_Description of the task:_ There is one span to output from the data below: the lines starting at the line with "VBM -0.11 eV" and ending at the line with "CBM 2.21 eV". Output it exactly, ends included, nothing more.

_Data for this exercise:_
Calculated properties

compound	space group	case	functional	remark	result
β-gallium(III) oxide	-	F(O)–S(O) pair	r2SCAN	-	(3+/1+) charge transition level above the VBM 0.33 eV
rhombohedral Ba6SrZr(BO3)6	R-3	point defect Ni(Zr)	HSE06	further charges may be stable	(0/1-) charge transition level above the VBM 0.94 eV; (0/1-) charge transition level below the CBM 4.94 eV; (1-/2-) charge transition level above the VBM 1.38 eV; (1-/2-) charge transition level below the CBM 4.49 eV; (2-/3-) charge transition level above the VBM 5.32 eV; (2-/3-) charge transition level below the CBM 0.55 eV
C-type yttria	-	Ge(Y)–Zr(Y) pair	PBE0	-	(2+/0) charge transition level above the VBM 3.69 eV; (0/1-) charge transition level above the VBM 5.21 eV; (1-/2-) charge transition level above the VBM 5.47 eV
TlLuTe2	R-3m	Te on Tl's site	r2SCAN+rVV10 with HSE06 band edges	-	(0/1-) charge transition level above the VBM 0.01 eV; (0/1-) charge transition level below the CBM 0.95 eV
tetragonal ordered HgGe0.5Si0.5As2	I-4	point defect Al(Ge)	r2SCAN+rVV10 with HSE06 band edges	-	(0/1-) charge transition level above the VBM 0.04 eV; (0/1-) charge transition level below the CBM 0.05 eV
monoclinic hafnia	P21/c	N(O)–Li(i) pair	r2SCAN	N_O–Li_i(+6) may not be converged; N_O–Li_i(+5) may not be converged	(6+/5+) charge transition level above the VBM -0.11 eV
triclinic Sr2Sc2(B2O5)(BO3)2	P-1	point defect Zr(Sc)	DD-RSH-CAM	-	(1+/0) charge transition level above the VBM 6.49 eV; (1+/0) charge transition level below the CBM 2.21 eV
hexagonal La3CuGeS7	P63	point defect V(La)	r2SCAN with HSE06 band edges	further charges may be stable	(1+/2-) charge transition level above the VBM 0.69 eV; (1+/2-) charge transition level below the CBM 2.02 eV; (2-/3-) charge transition level above the VBM 1.38 eV; (2-/3-) charge transition level below the CBM 1.33 eV
SnS2	Fd-3m	Sn vacancy	HSE06	further charges may be stable	(4+/2+) charge transition level above the VBM 0.31 eV; (4+/2+) charge transition level below the CBM 1.77 eV; (2+/0) charge transition level above the VBM 1.08 eV; (2+/0) charge transition level below the CBM 1.00 eV
orthorhombic Rb2Pt3S4	Fmmm	point defect Pt(i)	HSE06	-	(1+/0) charge transition level above the VBM 0.55 eV; (1+/0) charge transition level below the CBM 1.82 eV
cubic TiFeIrAl	F-43m	point defect V(Ir)	r2SCAN with HSE06 band edges	-	(0/1-) charge transition level above the VBM 0.00 eV; (0/1-) charge transition level below the CBM 1.62 eV; (1-/2-) charge transition level above the VBM 0.01 eV; (1-/2-) charge transition level below the CBM 1.61 eV; (2-/3-) charge transition level above the VBM 0.03 eV; (2-/3-) charge transition level below the CBM 1.59 eV
orthorhombic Mg2SiSe4	Pnma	point defect V(Si)	r2SCAN with HSE06 band edges	-	(3-/4-) charge transition level above the VBM 2.56 eV; (3-/4-) charge transition level below the CBM 0.51 eV
α-Al2O3	R-3c	Ge on Al's site next to N on O's site	HSE06	Ge_Al–N_O(+4) may not be converged	(4+/2+) charge transition level above the VBM 0.51 eV; (4+/2+) charge transition level below the CBM 7.59 eV
monoclinic Mg2CdTe3	Cc	point defect Cd(Te), site 4a at 0.37 0.09 0.12	r2SCAN+rVV10 with HSE06 band edges	-	(2+/1+) charge transition level above the VBM 1.23 eV; (2+/1+) charge transition level below the CBM 1.48 eV; (1+/0) charge transition level above the VBM 1.25 eV; (1+/0) charge transition level below the CBM 1.46 eV
BiVO4	Pbcn	V on Bi's site	DD-RSH-CAM	-	(1-/2-) charge transition level above the VBM 3.77 eV; (1-/2-) charge transition level below the CBM 0.74 eV
zinc-blende CdSe	F-43m	interstitial Se	r2SCAN+rVV10 with HSE06 band edges	-	(1+/0) charge transition level above the VBM 0.41 eV; (1+/0) charge transition level below the CBM 1.11 eV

{"compound": "CrO4Ti", "space_group": "Cmmm", "system": "Fe_{Cr} center, 1-in-4 replacement", "method": "GGA-PBE", "electronic DOS in a window of about ±0.4 eV centered on the Fermi energy [states/eV per atom]": 0.403, "degree of spin polarisation around E_F [%]": 36.35, "total spin moment m_s of the cell [μB]": 8.261, "max. atomic spin moment m_s [μB]": 2.080}
{"compound": "CsRb3Cl4", "space_group": "Im-3m", "method": "GGA-PBEsol", "volume [Å^3/atom]": 30.7}
{"compound": "PPbTe3", "space_group": "R-3", "system": "sheet, 1-layer-thick film", "method": "HSE06@PBE", "calculated energy gap [eV]": 1.58}
{"compound": "BiI2LaO2", "system": "As_{Bi} center in a sheet, 1-in-4 replacement", "method": "GGA-PBEsol", "remark": "doubtful: it includes the strain energy of another functional's geometry", "substitution energy E_sub [eV]": 1.10}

DFT results

Within PBEsol+D3(BJ), a 2D sheet of 1T-tin disulfide (1-layer) is found to have an ionization energy of 6.74 eV. Experiment gives SnS2 (P-3m1) an ionisation energy of 6.44 eV (single crystal, 300 K, slight surface contamination, possible band bending, XPS).
a (112̄0)-oriented Ba₂ClP surface [R3̄m] (4.6-Å-thick slab) was studied in r²SCAN, where its ionization energy equals 3.02 eV.
The (11-20) surface of NaCoOTe [R3m] (9.8 Å film) was studied in PBEsol (remark: doubtful: the cells may differ in a second way, such as a distortion that only some of them made, so their differences needn't come from the stated change), where its ionization energy equals 4.11 eV.
A 2D sheet of AsO₄P [Pnma] (1-layer) was studied in r²SCAN+D3(BJ), where its ionization energy equals 9.13 eV.
a (110)-oriented FH₃Na₄ surface [P4/mmm] (9.6-Å-thick slab) was studied in HSE06@PBE, where its ionization energy equals 5.09 eV.
Within PBE+D3(BJ), a 2D sheet of GaInSe₂ [P3m1] (N = 3 layers) (remark: doubtful) is found to have an ionization energy of 5.30 eV.
a (100)-oriented orthorhombic zinc silicon nitride surface [Pna2₁] (5.2-Å-thick slab) was studied in PBE, where its ionization energy equals 5.50 eV.
The (010) surface of Sr3As4 [Fdd2] (13.3 Å film) was studied in rev-vdW-DF2, where its ionization energy equals 3.52 eV.
Within r²SCAN+D4, a 2D sheet of bismuth telluride (Bi₂Te₃) [R3̄m] (N = 2 layers) is found to have an ionization energy of 5.31 eV. When Bi2Te3 (R-3m) is measured, the ionisation energy is 5.3 eV (photoemission threshold).
a (112̄0)-oriented GeSi₅ surface [P3m1] (H-capped slab of thickness 7.8 Å) was studied in PW91, where its ionization energy equals 4.77 eV.
The (11-20) surface of CuPt-ordered Ga2PAs [R3m] (3.9 Å film) was studied in PBE, where its ionization energy equals 5.39 eV.
Within r²SCAN, the (001) surface of diamond cubic Si [Fd-3m] (17.8 Å film, hydrogen-capped) is found to have an ionization energy of 5.01 eV.
A 2D sheet of magnesium alanate (MgAl₂H₈) [P3̄m1] (N = 2 layers) was studied in PBE+D3(BJ), where its ionization energy equals 7.76 eV.
a (112̄0)-oriented Cd₂SSe surface [P3m1] (4.3-Å-thick slab) was studied in LDA, where its ionization energy equals 6.30 eV.
a (100)-oriented As₂Ga₅PSb₂ surface [Imm2] (8.3-Å-thick slab) was studied in PBE, where its ionization energy equals 4.83 eV.
Within PBEsol, a sheet of Hf4Zr2Se11S is found to have an ionization energy of 5.54 eV.
Within LDA, a (110)-oriented AlInN₂ surface [I4̄2d] (6.6-Å-thick slab) is found to have an ionization energy of 5.53 eV.
Within PBE, a (110)-oriented chalcopyrite magnesium silicon arsenide surface [I4̄2d] (6.3-Å-thick slab) is found to have an ionization energy of 5.05 eV.
Within HSE06@PBE, a 2D sheet of MoSeTe [R3m] (N = 3 layers) (remark: doubtful) is found to have an ionization energy of 5.46 eV.
Within RPBE+D3, a neutral Te vacancy (3-fold site) in a sheet of Bi4Te3Se3 (20-atom cell) (remark: doubtful) is found to have an ionization energy of 4.97 eV.
Within PBE+D3(BJ), a sheet of Bi2InSbTe6 [Cm] (1 layer) (remark: doubtful) is found to have an ionization energy of 5.09 eV.
Within PBEsol, a 2D sheet of AsBi₂SbSe₃Te₃ (remark: doubtful) is found to have an ionization energy of 5.55 eV.
A 2D sheet of 1T-tin diselenide [P3̄m1] (N = 2 layers) was studied in LDA, where its ionization energy equals 6.07 eV.
a (112̄0)-oriented CdPbTe₂ surface [R3̄m] (6.6-Å-thick slab) was studied in PBEsol, where its ionization energy equals 4.62 eV.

| Crystal | Symmetry | Case | Method | Remark | Result |
|---|---|---|---|---|---|
| Cd8S3Se4Te | Cm | - | GGA-PBEsol | - | ΔH_f -0.54 eV/atom |
| Mg3S5Te3Zn5 | P3m1 | Ga(Zn) (site 5 of 5), site fraction 1/15 | BEEF-vdW | doubtful: the moment doesn't fit the electron count, so bands are partly filled on this k-mesh | net magnetic moment of the simulation cell (spin only) 0.872 μ_B; maximum site-projected spin moment 0.166 μ_B |
| Ge2HfZr | Pmc21 | - | GGA-PBEsol | - | ΔH_f -0.82 eV/atom |
| Al3As3Ga5P5 | Pm | O(P) (site 5 of 5), site fraction 1/10 | r²SCAN | - | substitution energy -1.15 eV |
| molybdenum diarsenide | C2/m | - | r2SCAN+rVV10 | - | density of states within about 0.4 eV of the Fermi energy 0.355 states/eV per atom |
| AgAlAu14 | P4/mmm | - | vdW-DF2 | - | density of states within about 0.4 eV of the Fermi energy 0.285 states/eV per atom |
| dinickel boride | I4/mcm | Cl(B), site fraction 1/8 | r²SCAN | - | density of states within about 0.4 eV of the Fermi energy 0.571 states/eV per atom |
| CdSTe2Zn2 | Cm | - | HSE | - | calculated VBM–CBM gap 1.56 eV |
| Cu2GeHgS2Se2 | Fmm2 | (110) facet, slab thickness = 8.4 Å | LDA | doubtful: it includes the strain energy of another functional's geometry | surface energy γ 0.72 J/m^2 |
| Na2ScO6I | R-3 | (11-20) surface, 11.0 Å film | GGA-PBEsol | - | IP 6.29 eV |
| AlC2Ta3 MAX phase | - | Hf(Ta) (3-fold site), dopant: Hf, 4.17% | HSE03 | - | density of states within about 0.4 eV of the Fermi energy 0.200 states/eV per atom |
| TiNi7 | P-6m2 | - | GGA-PBEsol | - | density of states within about 0.4 eV of the Fermi energy 1.387 states/eV per atom; degree of spin polarisation around E_F -23.41 %; maximum site-projected spin moment 0.364 μ_B |
| Cu7NiZn4 | P-1 | - | HSE | - | density of states within about 0.4 eV of the Fermi energy 0.244 states/eV per atom |
| HfH2Se2 | C2/m | (010) surface, 11.4 Å film | mBEEF | - | IP 6.14 eV |
| InAl4PAs4 | R3m | Ge substituting for As (site 3 of 4), 1 in 16 | MVS | doubtful: the moment doesn't fit the electron count, so bands are partly filled on this k-mesh | calculated largest eigenvalue gap in the neighborhood of the Fermi level 1.442 eV; calculated E_LUMO − E_HOMO 0.000 eV |
| Cl9Cs4In2Se | I4/mmm | intermediate pair configuration | GGA-PBEsol | - | net magnetic moment of the simulation cell (spin only) 2 μ_B; maximum site-projected spin moment 0.556 μ_B; pairwise interaction energy ΔE_int (positive = repulsive) -0.166 eV |
| Ni4PdGa3 | P4/mmm | - | vdW-DF3-opt2 | - | density of states within about 0.4 eV of the Fermi energy 0.434 states/eV per atom |
| Ag2In2SSeTe2 | C2 | - | vdW-DF2 | - | ΔH_f -0.37 eV/atom |
| Hg4MgSTe4 | Imm2 | - | r²SCAN | - | volume per atom 32.8 Å^3/atom |
| Zr2VSi2 | P4/mbm | - | GGA-PBEsol | - | density of states within about 0.2 eV of the Fermi energy 0.576 states/eV per atom |
| CuLa3O6 | P2/m | (110) facet, slab thickness = 12.6 Å | GGA-PBEsol | - | IP 5.22 eV |
| tungsten hemicarbide | - | (11-20)-oriented slab, approximately 10 Å thick | SG4 | - | E_vac − E_F 3.73 eV |
| silicon monoselenide | Cmc21 | freestanding sheet, 1L | vdW-DF-cx | - | hole effective mass (harmonic mean over directions) 1.905 mₑ |
| AlHfInTi | P4mm | Nb(Hf), site fraction 1/8 | r²SCAN | - | density of states within about 0.4 eV of the Fermi energy 0.674 states/eV per atom |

DFT results

We ran LDA on PbGeCSe in R3m, no. 160 (at 2 GPa) and found that its calculated minimum direct band gap is 0.479 eV.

_Result:_
monoclinic hafnia	P21/c	N(O)–Li(i) pair	r2SCAN	N_O–Li_i(+6) may not be converged; N_O–Li_i(+5) may not be converged	(6+/5+) charge transition level above the VBM -0.11 eV
triclinic Sr2Sc2(B2O5)(BO3)2	P-1	point defect Zr(Sc)	DD-RSH-CAM	-	(1+/0) charge transition level above the VBM 6.49 eV; (1+/0) charge transition level below the CBM 2.21 eV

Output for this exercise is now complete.